ACTIVITY:
Wherever a line of the data contains "predicts", copy that line.

----

ML-r²SCAN+U gives Cu2FeV3(TiO4)6 [P1] a bulk modulus of 163 GPa.
ML-r²SCAN+rVV10 predicts that AgLa₃Se₇Si [P1̄, No. 2] has a bulk modulus of 56 GPa.
ML-r2SCAN meta-GGA gives W2RhPt3 [Pmmm] a bulk modulus of 311 GPa.
ML-r²SCAN+rVV10 gives BH12C10SN9 [Cc] a bulk modulus of 13 GPa.
ML-r²SCAN+U gives Cu₂Gd₂O₉Si₂ [I4/mmm, No. 139] a bulk modulus of 148 GPa.
ML-r2SCAN meta-GGA predicts that AuNSc₃ [R3̄c, No. 167] has a bulk modulus of 128 GPa.
ML-r2SCAN meta-GGA predicts that AlScTe₃ [Cmc2₁, No. 36] has a bulk modulus of 21 GPa.
ML-r2SCAN meta-GGA gives GaN₄Sc₂ [Fd3̄m, No. 227] a bulk modulus of 191 GPa.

----

RESULT FOR THIS EXERCISE:
ML-r²SCAN+rVV10 predicts that AgLa₃Se₇Si [P1̄, No. 2] has a bulk modulus of 56 GPa.
ML-r2SCAN meta-GGA predicts that AuNSc₃ [R3̄c, No. 167] has a bulk modulus of 128 GPa.
ML-r2SCAN meta-GGA predicts that AlScTe₃ [Cmc2₁, No. 36] has a bulk modulus of 21 GPa.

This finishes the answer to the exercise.